◆ What this task involves:
Beginning with the line that holds "computed band gap: 0.17 eV" in the data below, give again every line through the one that holds "According to a", exactly as written.

◆ Data:
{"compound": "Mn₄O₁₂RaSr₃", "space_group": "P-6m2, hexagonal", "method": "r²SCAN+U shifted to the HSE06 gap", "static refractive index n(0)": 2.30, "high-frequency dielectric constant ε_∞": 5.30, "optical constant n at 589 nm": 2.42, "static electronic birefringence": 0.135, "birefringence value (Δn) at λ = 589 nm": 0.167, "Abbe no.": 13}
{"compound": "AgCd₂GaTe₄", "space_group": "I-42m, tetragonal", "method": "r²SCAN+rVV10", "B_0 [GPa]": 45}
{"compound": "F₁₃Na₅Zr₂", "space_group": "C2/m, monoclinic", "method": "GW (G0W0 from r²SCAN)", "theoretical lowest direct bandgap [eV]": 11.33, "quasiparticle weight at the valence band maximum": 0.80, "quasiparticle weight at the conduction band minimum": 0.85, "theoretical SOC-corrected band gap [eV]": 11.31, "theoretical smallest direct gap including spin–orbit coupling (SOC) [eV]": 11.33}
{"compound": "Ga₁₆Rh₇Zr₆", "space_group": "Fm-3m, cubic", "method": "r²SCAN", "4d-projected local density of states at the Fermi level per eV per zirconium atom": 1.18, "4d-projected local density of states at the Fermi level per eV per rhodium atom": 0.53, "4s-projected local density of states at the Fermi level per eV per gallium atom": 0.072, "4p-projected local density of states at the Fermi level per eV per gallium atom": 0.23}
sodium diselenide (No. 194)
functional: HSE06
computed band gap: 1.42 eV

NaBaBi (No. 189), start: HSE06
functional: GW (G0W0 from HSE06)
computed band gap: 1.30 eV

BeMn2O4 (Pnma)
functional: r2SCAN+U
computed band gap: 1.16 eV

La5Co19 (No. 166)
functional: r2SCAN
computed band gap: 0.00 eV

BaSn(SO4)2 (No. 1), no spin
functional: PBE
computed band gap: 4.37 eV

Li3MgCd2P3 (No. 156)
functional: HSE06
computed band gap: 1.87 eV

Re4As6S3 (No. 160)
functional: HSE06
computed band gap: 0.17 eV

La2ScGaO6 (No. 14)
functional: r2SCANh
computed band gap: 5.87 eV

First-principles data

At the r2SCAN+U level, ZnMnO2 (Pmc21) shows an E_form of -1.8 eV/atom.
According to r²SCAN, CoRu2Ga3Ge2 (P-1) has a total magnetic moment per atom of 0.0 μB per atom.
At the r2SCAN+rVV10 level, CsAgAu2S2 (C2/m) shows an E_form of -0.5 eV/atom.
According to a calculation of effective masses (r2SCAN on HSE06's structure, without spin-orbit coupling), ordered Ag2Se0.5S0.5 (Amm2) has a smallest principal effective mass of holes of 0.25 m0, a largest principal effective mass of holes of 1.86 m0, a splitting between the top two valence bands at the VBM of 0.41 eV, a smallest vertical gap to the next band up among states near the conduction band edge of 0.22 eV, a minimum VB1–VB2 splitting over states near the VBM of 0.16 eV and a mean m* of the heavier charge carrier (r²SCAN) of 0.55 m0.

==

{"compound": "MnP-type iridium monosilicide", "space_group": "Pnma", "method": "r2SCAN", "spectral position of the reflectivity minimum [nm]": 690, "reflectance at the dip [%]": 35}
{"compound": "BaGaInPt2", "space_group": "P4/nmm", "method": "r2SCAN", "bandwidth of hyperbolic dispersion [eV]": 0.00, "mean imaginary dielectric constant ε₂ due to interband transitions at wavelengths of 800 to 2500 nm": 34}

◆ Completed task:
computed band gap: 0.17 eV

La2ScGaO6 (No. 14)
functional: r2SCANh
computed band gap: 5.87 eV

First-principles data

At the r2SCAN+U level, ZnMnO2 (Pmc21) shows an E_form of -1.8 eV/atom.
According to r²SCAN, CoRu2Ga3Ge2 (P-1) has a total magnetic moment per atom of 0.0 μB per atom.
At the r2SCAN+rVV10 level, CsAgAu2S2 (C2/m) shows an E_form of -0.5 eV/atom.
According to a calculation of effective masses (r2SCAN on HSE06's structure, without spin-orbit coupling), ordered Ag2Se0.5S0.5 (Amm2) has a smallest principal effective mass of holes of 0.25 m0, a largest principal effective mass of holes of 1.86 m0, a splitting between the top two valence bands at the VBM of 0.41 eV, a smallest vertical gap to the next band up among states near the conduction band edge of 0.22 eV, a minimum VB1–VB2 splitting over states near the VBM of 0.16 eV and a mean m* of the heavier charge carrier (r²SCAN) of 0.55 m0.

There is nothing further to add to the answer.